> **Task details**: Below is a listing. Write out exactly its lines between the one holding "Q: What does PBEsol give for the Lu-Mn-Al" and the one holding "Answer: formation energy", inclusive.

> **Excerpted records**:
[Start of section]

Computed values

Task: estimate the DSH result for ZrGeO4 (P4/nbm).
Answer: calculated band gap E_g 6.55 eV

Q: What does PBEsol give for the Lu-Mn-Al compound LuMnAl (Imma, #74)?
A: The crystal density is 8.310 g/cm3, the average nearest-neighbor distance is 2.739 Å, the unit-cell parameter a is 5.145 Å, the unit-cell edge length b is 5.389 Å, the length of lattice vector c is 7.406 Å and the average Lu-site bond length (16 nearest neighbors) is 3.117 Å.

Task: estimate the PBEsol result for MgSc2GeO6 (P-6m2, #187).
Answer: cell volume per atom 11.1 Å³ per atom

Q: What does r2SCAN+D3(BJ) give for Zr3S3Se2Te (Cm) (-4.5% biaxial strain in the (001) plane)?
A: The first-shell Se bond distance (max.) is 2.684 Å and the strain perpendicular to the (001) plane is 2.499 %.

Q: What does r2SCAN give for SrLaAsSe (R3m)?
A: The cell volume per atom is 30.6 Å³ per atom.

Q: What does r2SCAN give for Ga4AlN2As3 (Imm2)?
A: The cell volume per atom is 17.3 Å³ per atom.

Q: What does PBEsol give for Al2Hf2O7 (C2/m)?
A: The calculated band gap E_g is 3.52 eV.

Q: What does r2SCAN give for TiAlO3 (R-3) (+0.5% biaxial strain in the (0001) plane)?
A: The net spin moment is 0.20 μB/atom.

Task: estimate the PBEsol+D3 result for the cesium beryllium arsenide CsBe4As3 (P4/mmm, #123) (uniaxially strained by -3% along [001]) (remark: doubtful).
Answer: average electron effective mass 0.33 mₑ

Task: estimate the PET-MAD-S 1.6 (machine-learned potential) result for the sodium barium bismuth antimonide Na8Ba2Bi3Sb (Pm, #6).
Answer: formation energy per atom -0.73 eV atom⁻¹

Q: What does LDA give for CsCrSO6 (P312, #149) (UUD spin structure)?
A: The largest on-site spin moment is 0.857 μ_B and the energy relative to the ferromagnetically initialized state is -8.042 meV per Cr atom.

Q: What does PBEsol give for the barium rhodium zinc selenide Ba2RhZnSe6 (Fm-3m, #225)?
A: The cell volume per atom is 24.8 Å³ per atom.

[End of section]

> **Reply to the exercise**:
Q: What does PBEsol give for the Lu-Mn-Al compound LuMnAl (Imma, #74)?
A: The crystal density is 8.310 g/cm3, the average nearest-neighbor distance is 2.739 Å, the unit-cell parameter a is 5.145 Å, the unit-cell edge length b is 5.389 Å, the length of lattice vector c is 7.406 Å and the average Lu-site bond length (16 nearest neighbors) is 3.117 Å.

Task: estimate the PBEsol result for MgSc2GeO6 (P-6m2, #187).
Answer: cell volume per atom 11.1 Å³ per atom

Q: What does r2SCAN+D3(BJ) give for Zr3S3Se2Te (Cm) (-4.5% biaxial strain in the (001) plane)?
A: The first-shell Se bond distance (max.) is 2.684 Å and the strain perpendicular to the (001) plane is 2.499 %.

Q: What does r2SCAN give for SrLaAsSe (R3m)?
A: The cell volume per atom is 30.6 Å³ per atom.

Q: What does r2SCAN give for Ga4AlN2As3 (Imm2)?
A: The cell volume per atom is 17.3 Å³ per atom.

Q: What does PBEsol give for Al2Hf2O7 (C2/m)?
A: The calculated band gap E_g is 3.52 eV.

Q: What does r2SCAN give for TiAlO3 (R-3) (+0.5% biaxial strain in the (0001) plane)?
A: The net spin moment is 0.20 μB/atom.

Task: estimate the PBEsol+D3 result for the cesium beryllium arsenide CsBe4As3 (P4/mmm, #123) (uniaxially strained by -3% along [001]) (remark: doubtful).
Answer: average electron effective mass 0.33 mₑ

Task: estimate the PET-MAD-S 1.6 (machine-learned potential) result for the sodium barium bismuth antimonide Na8Ba2Bi3Sb (Pm, #6).
Answer: formation energy per atom -0.73 eV atom⁻¹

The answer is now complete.